• [EXERCISE AIM]
Each record beneath this sentence is to be transcribed exactly as it reads.

• [DATASET CONTENT]
Calculated properties

Y-doped layered hexagonal GaN (33.3% of cation sites, layers held flat) (epitaxially strained to the (0001) plane of the wurtzite phase at -2% biaxial strain, single Ga32Y16N48 SQS) was studied in DFT-LDA (remark: not checked against measurements), where its a equals 3.300 angstrom and its c-axis lattice constant equals 5.535 angstrom.
wurtzite AlN with Ca on 4.17% of the cation sites and V on 2.08% of the cation sites (stress-free, one quasi-random Al45Ca2VN48 cell, lowest unconstrained path found for polarization reversal in 48 formula units) was studied in GGA-PBEsol (remark: not checked against measurements), where its energy barrier for polarization reversal equals 83.6 meV per formula unit.
Within r²SCAN+rVV10, Hf0.5Zr0.5O2 in space group Pca2₁ (No. 29) (film constrained in plane to the (111) net of the polar phase, biaxially strained by +3%, own lowest-energy orientation, alloy modeled by one Hf16Zr16O64 SQS) is found to have a volume per cation of 34.67 Å³ and an in-plane film stress, averaged over the two in-plane directions (tensile > 0) of 9.0 GPa.
Within GGA-PBEsol, the band of the antisymmetric Si-N stretch of NH bonded to two Si (mixed with the bend of NH bonded to two Si; motion of the slab's own bonds; 9 modes per cell) on (0001) face of beta-Si3N4 carrying 6.0 NH2 sites and 6.0 NH sites per nm² (1.5 nm² per periodic cell) (remark: such values missed their lab check in r2SCAN+rVV10) is found to have an intensity-weighted band centre (harmonic) of 938 cm^-1.
Ruthenium diffusion by exchange with a vacancy in hexagonal Ti2AlN (P6_3/mmc, no. 194) (substituting for Al, as a complex with a vacant Al site) was studied in PBEsol on r²SCAN geometries (remark: not checked against measurements; activation energies built on it missed their lab check), where its migration energy in the (001) plane equals 0.82 eV and its E_saddle,max (solute hops) − E_min (solute–vacancy pair) equals 0.81 eV.
gaseous RhCp(NCMe)⁻ (doublet, anion of: (acetonitrile)(cyclopentadienyl)rhodium) was studied in ωB97X-D3(BJ), where its net atomic charge of rhodium in the Hirshfeld scheme equals 0.12 e, its cyclopentadienyl Hirshfeld charge q(Cp) equals -0.60 e, its Hirshfeld charge on the acetonitrile ligand equals -0.52 e, its integrated spin density on the Rh atom (Hirshfeld partitioning) equals 1.31, its sum of Hirshfeld atomic spin populations over the Cp ligand equals 0.24 and its Hirshfeld spin population on the acetonitrile ligand equals -0.55.
the dissociation of adsorbed SiCl4 into adsorbed SiCl3 and Cl on Mo(110) was studied in r²SCAN+rVV10//rev-vdW-DF2 (remark: not checked against measurements), where its ΔEr (each adsorbed species calculated separately) equals -2.91 eV.
F on C's site next to a vacancy of Si in 4H-SiC (P63mc) (4H polytype, charge +1, spin 1, on the hexagonal site of Si and the quasi-cubic site of C, about Cs symmetry) was studied in DD-PBE0 on HSE06 geometries (remark: such values missed their lab check; not corrected for spin contamination; values under 150 MHz may be the supercell's), where its DSS equals 1844 MHz and its absolute value of the rhombic ZFS parameter E (spin-spin part) equals 32 MHz.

• [TASK RESPONSE]
Calculated properties

Y-doped layered hexagonal GaN (33.3% of cation sites, layers held flat) (epitaxially strained to the (0001) plane of the wurtzite phase at -2% biaxial strain, single Ga32Y16N48 SQS) was studied in DFT-LDA (remark: not checked against measurements), where its a equals 3.300 angstrom and its c-axis lattice constant equals 5.535 angstrom.
wurtzite AlN with Ca on 4.17% of the cation sites and V on 2.08% of the cation sites (stress-free, one quasi-random Al45Ca2VN48 cell, lowest unconstrained path found for polarization reversal in 48 formula units) was studied in GGA-PBEsol (remark: not checked against measurements), where its energy barrier for polarization reversal equals 83.6 meV per formula unit.
Within r²SCAN+rVV10, Hf0.5Zr0.5O2 in space group Pca2₁ (No. 29) (film constrained in plane to the (111) net of the polar phase, biaxially strained by +3%, own lowest-energy orientation, alloy modeled by one Hf16Zr16O64 SQS) is found to have a volume per cation of 34.67 Å³ and an in-plane film stress, averaged over the two in-plane directions (tensile > 0) of 9.0 GPa.
Within GGA-PBEsol, the band of the antisymmetric Si-N stretch of NH bonded to two Si (mixed with the bend of NH bonded to two Si; motion of the slab's own bonds; 9 modes per cell) on (0001) face of beta-Si3N4 carrying 6.0 NH2 sites and 6.0 NH sites per nm² (1.5 nm² per periodic cell) (remark: such values missed their lab check in r2SCAN+rVV10) is found to have an intensity-weighted band centre (harmonic) of 938 cm^-1.
Ruthenium diffusion by exchange with a vacancy in hexagonal Ti2AlN (P6_3/mmc, no. 194) (substituting for Al, as a complex with a vacant Al site) was studied in PBEsol on r²SCAN geometries (remark: not checked against measurements; activation energies built on it missed their lab check), where its migration energy in the (001) plane equals 0.82 eV and its E_saddle,max (solute hops) − E_min (solute–vacancy pair) equals 0.81 eV.
gaseous RhCp(NCMe)⁻ (doublet, anion of: (acetonitrile)(cyclopentadienyl)rhodium) was studied in ωB97X-D3(BJ), where its net atomic charge of rhodium in the Hirshfeld scheme equals 0.12 e, its cyclopentadienyl Hirshfeld charge q(Cp) equals -0.60 e, its Hirshfeld charge on the acetonitrile ligand equals -0.52 e, its integrated spin density on the Rh atom (Hirshfeld partitioning) equals 1.31, its sum of Hirshfeld atomic spin populations over the Cp ligand equals 0.24 and its Hirshfeld spin population on the acetonitrile ligand equals -0.55.
the dissociation of adsorbed SiCl4 into adsorbed SiCl3 and Cl on Mo(110) was studied in r²SCAN+rVV10//rev-vdW-DF2 (remark: not checked against measurements), where its ΔEr (each adsorbed species calculated separately) equals -2.91 eV.
F on C's site next to a vacancy of Si in 4H-SiC (P63mc) (4H polytype, charge +1, spin 1, on the hexagonal site of Si and the quasi-cubic site of C, about Cs symmetry) was studied in DD-PBE0 on HSE06 geometries (remark: such values missed their lab check; not corrected for spin contamination; values under 150 MHz may be the supercell's), where its DSS equals 1844 MHz and its absolute value of the rhombic ZFS parameter E (spin-spin part) equals 32 MHz.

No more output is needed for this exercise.